From the line containing "TaNi2P2 (space group" through the last line of the data, return those lines exactly as written and nothing more.

DATA SEGMENT:
········
{"compound": "amorphous InGaZnO4 (cooled at 270 K/ps)", "system": "In atom (bonded to 5 O; 3.19 Å from the defect) at interstitial H (charge -1; as a hydroxyl; nearest metals Zn at 2.5 Å, In at 2.5 Å, In at 2.7 Å, Zn at 2.7 Å and Zn at 2.8 Å)", "method": "HSE06 on r2SCAN geometries", "remark": "such values missed their lab check, which had only other elements; a learned potential made the glass; the structure isn't a minimum in HSE06; it may ionize in a larger cell; metals trap two of the electrons, and in HSE06 such forms are almost never as stable as charge +1; includes a lasting rearrangement of the glass", "quadrupole coupling C_Q of ¹¹⁵In [MHz]": 307}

TaNi2P2 (space group P-3m1) by r²SCAN -> calculated energy band gap 0.00 eV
We ran HSEsol on SrGa5(11-20) (P6/mmm) (4.6 Å film) (remark: doubtful) and found that its density of states within about 0.2 eV of the Fermi energy is 0.331 states/eV per atom.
········
RESPONSE AREA:
TaNi2P2 (space group P-3m1) by r²SCAN -> calculated energy band gap 0.00 eV
We ran HSEsol on SrGa5(11-20) (P6/mmm) (4.6 Å film) (remark: doubtful) and found that its density of states within about 0.2 eV of the Fermi energy is 0.331 states/eV per atom.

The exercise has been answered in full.